▶ [Exercise] Set down again exactly the lines of the listing below that fall between the line holding "0.310 states/eV per atom" and the line holding "4.548 Bohr magnetons", inclusive.
○ ○ ○ ○ ○ ○ ○
Computed values

Crystal	Symmetry	System	Method	Remark	Result
Cr2FeGaN	P4/mmm	-	r2SCAN	-	D(E) averaged from about 0.2 eV below to about 0.2 eV above EF 0.691 states/eV per atom; spin polarization near the Fermi level 14.31 %; maximum local spin moment 2.398 Bohr magnetons
ReMo2Te6	C2/m	-	r2SCAN+rVV10	-	D(E) averaged from about 0.2 eV below to about 0.2 eV above EF 0.562 states/eV per atom
Zr6GaP2	P-62m	+3% biaxial strain in the (0001) plane	r2SCAN	-	D(E) averaged from about 0.2 eV below to about 0.2 eV above EF 0.312 states/eV per atom; strain-induced change in total energy 25.87 meV atom⁻¹; ⟨σ∥⟩ (tension positive) 6.904 GPa
CaNiSi2	R-3m	-	PBEsol	-	D(E) averaged from about 0.2 eV below to about 0.2 eV above EF 0.299 states/eV per atom; Fermi velocity averaged over the Fermi surface 6.860 10⁵ m/s; E − E(Cmcm) 20.62 meV atom⁻¹; νH 0.258; longitudinal acoustic velocity (polycrystalline average) 6.529 km/s; transverse acoustic velocity vT in polycrystalline form 3.731 km/s
Zr2BN	Cmcm	-	HSE06	-	D(E) averaged from about 0.2 eV below to about 0.2 eV above EF 0.240 states/eV per atom; isotropic shear modulus μ (Hill approximation) 134.3 GPa; E_VRH 334.5 GPa; νH 0.245; longitudinal acoustic velocity (polycrystalline average) 7.663 km/s; transverse acoustic velocity vT in polycrystalline form 4.453 km/s
body-centered cubic elemental lead	-	-	LDA	-	D(E) averaged from about 0.2 eV below to about 0.2 eV above EF 0.558 states/eV per atom; Fermi velocity averaged over the Fermi surface 13.81 10⁵ m/s
Ti5W4Al	P4/mmm	-	optB86b-vdW	-	D(E) averaged from about 0.2 eV below to about 0.2 eV above EF 1.249 states/eV per atom
6R-tantalum(IV) selenide	R3m	-0.5% biaxial strain in the (0001) plane	r2SCAN+rVV10	-	D(E) averaged from about 0.2 eV below to about 0.2 eV above EF 0.595 states/eV per atom; strain-induced change in total energy 0.696 meV atom⁻¹; ⟨σ∥⟩ (tension positive) -1.018 GPa
Hf2VS2Se4	Cm	-1% biaxial strain in the (001) plane	r2SCAN+D3(BJ)	-	D(E) averaged from about 0.2 eV below to about 0.2 eV above EF 0.359 states/eV per atom; spin polarization near the Fermi level 66.48 %; maximum local spin moment 1.409 Bohr magnetons; strain-induced change in total energy 1.983 meV atom⁻¹; ⟨σ∥⟩ (tension positive) -1.301 GPa
Sr2Pt6Sn	C2/m	on the lattice of Sr2Ni6Sn	WC	-	D(E) averaged from about 0.2 eV below to about 0.2 eV above EF 0.314 states/eV per atom
SrIr2Si2	I4/mmm	-3% uniaxial strain along [100]	TASK	-	D(E) averaged from about 0.2 eV below to about 0.2 eV above EF 0.231 states/eV per atom
CaFe2C2	I4/mmm	at 2 GPa	r2SCAN	-	D(E) averaged from about 0.2 eV below to about 0.2 eV above EF 0.498 states/eV per atom
MgMoMn2B4	Pmmm	-	WC	-	D(E) averaged from about 0.2 eV below to about 0.2 eV above EF 0.522 states/eV per atom
YRuPO	P4/nmm	-0.5% biaxial strain in the (001) plane	HSE06	-	D(E) averaged from about 0.2 eV below to about 0.2 eV above EF 0.195 states/eV per atom
Zr3Rh2Cu	P4/mmm	-	LDA	-	D(E) averaged from about 0.2 eV below to about 0.2 eV above EF 0.818 states/eV per atom
La3Cu	Imm2	-	r2SCAN	-	D(E) averaged from about 0.2 eV below to about 0.2 eV above EF 1.068 states/eV per atom; Fermi velocity averaged over the Fermi surface 2.760 10⁵ m/s; E − E(Cmcm) 41.39 meV atom⁻¹
Si2BGe	C2/m	-	PBEsol	doubtful: a label or description may not fit the structure that was computed	D(E) averaged from about 0.2 eV below to about 0.2 eV above EF 0.442 states/eV per atom
InNiSb	F-43m	-	OFR2	-	D(E) averaged from about 0.2 eV below to about 0.2 eV above EF 0.358 states/eV per atom; Fermi velocity averaged over the Fermi surface 7.245 10⁵ m/s
Cu4ZnSn	P-1	-	PBEsol	doubtful: it relaxed to a cell whose proportions differ from the given one's by over 8%	D(E) averaged from about 0.2 eV below to about 0.2 eV above EF 0.261 states/eV per atom
TaCu	Cmme	on the lattice of TaAu	PBEsol	-	D(E) averaged from about 0.2 eV below to about 0.2 eV above EF 0.846 states/eV per atom; Fermi velocity averaged over the Fermi surface 4.134 10⁵ m/s
Ni7Ge	P-6m2	+2.4% biaxial strain in the (0001) plane	r2SCAN	-	D(E) averaged from about 0.2 eV below to about 0.2 eV above EF 1.286 states/eV per atom; spin polarization near the Fermi level -69.41 %; maximum local spin moment 0.810 Bohr magnetons
Sc2IrCu	Fm-3m	-	WC	-	D(E) averaged from about 0.2 eV below to about 0.2 eV above EF 0.603 states/eV per atom; Fermi velocity averaged over the Fermi surface 4.802 10⁵ m/s
SnPt2STe4Se	Cm	-	rVV10	-	D(E) averaged from about 0.2 eV below to about 0.2 eV above EF 0.310 states/eV per atom
nickel disilicide (NiSi2)	Fm-3m	-	LDA (VWN)	-	D(E) averaged from about 0.2 eV below to about 0.2 eV above EF 0.297 states/eV per atom; Fermi velocity averaged over the Fermi surface 6.804 10⁵ m/s
UPd5Al2	I4/mmm	+2.25% biaxial strain in the (110) plane, other dimensions held	PBEsol	-	D(E) averaged from about 0.2 eV below to about 0.2 eV above EF 1.154 states/eV per atom; spin polarization near the Fermi level 79.35 %; maximum local spin moment 1.976 Bohr magnetons; strain-induced change in total energy 16.89 meV atom⁻¹; ⟨σ∥⟩ (tension positive) 7.294 GPa
ordered HgMnS0.5Te1.5	Pmmm	-	GAM	-	D(E) averaged from about 0.2 eV below to about 0.2 eV above EF 0.314 states/eV per atom; spin polarization near the Fermi level 21.13 %; maximum local spin moment 4.548 Bohr magnetons
SnSeTe	C2/m	on the lattice of PtSeTe	r2SCAN+rVV10	-	D(E) averaged from about 0.2 eV below to about 0.2 eV above EF 0.272 states/eV per atom; isotropic shear modulus μ (Hill approximation) 20.38 GPa; E_VRH 57.81 GPa; νH 0.418
Hf6PtAl2	P-62m	+1.6% uniaxial strain along [1-100], other dimensions held	PBEsol	-	D(E) averaged from about 0.2 eV below to about 0.2 eV above EF 0.869 states/eV per atom; strain-induced change in total energy 3.236 meV atom⁻¹; uniaxial stress σ (positive in tension) 3.378 GPa
CrAg5	Cmmm	-	rVV10	-	D(E) averaged from about 0.2 eV below to about 0.2 eV above EF 0.362 states/eV per atom; spin polarization near the Fermi level -11.97 %; maximum local spin moment 3.814 Bohr magnetons
chromium monosilicide (CrSi)	P2_1/c	-2% uniaxial strain along [100]	MGGAC	-	D(E) averaged from about 0.2 eV below to about 0.2 eV above EF 0.543 states/eV per atom
Ta3Ag2	I4/mmm	-	rev-vdW-DF2	-	D(E) averaged from about 0.2 eV below to about 0.2 eV above EF 0.612 states/eV per atom
Ti4IrNi3	R-3m	+1.6% biaxial strain in the (0001) plane	optB88-vdW	-	D(E) averaged from about 0.2 eV below to about 0.2 eV above EF 1.313 states/eV per atom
○ ○ ○ ○ ○ ○ ○
▶ [Solved problem]
SnPt2STe4Se	Cm	-	rVV10	-	D(E) averaged from about 0.2 eV below to about 0.2 eV above EF 0.310 states/eV per atom
nickel disilicide (NiSi2)	Fm-3m	-	LDA (VWN)	-	D(E) averaged from about 0.2 eV below to about 0.2 eV above EF 0.297 states/eV per atom; Fermi velocity averaged over the Fermi surface 6.804 10⁵ m/s
UPd5Al2	I4/mmm	+2.25% biaxial strain in the (110) plane, other dimensions held	PBEsol	-	D(E) averaged from about 0.2 eV below to about 0.2 eV above EF 1.154 states/eV per atom; spin polarization near the Fermi level 79.35 %; maximum local spin moment 1.976 Bohr magnetons; strain-induced change in total energy 16.89 meV atom⁻¹; ⟨σ∥⟩ (tension positive) 7.294 GPa
ordered HgMnS0.5Te1.5	Pmmm	-	GAM	-	D(E) averaged from about 0.2 eV below to about 0.2 eV above EF 0.314 states/eV per atom; spin polarization near the Fermi level 21.13 %; maximum local spin moment 4.548 Bohr magnetons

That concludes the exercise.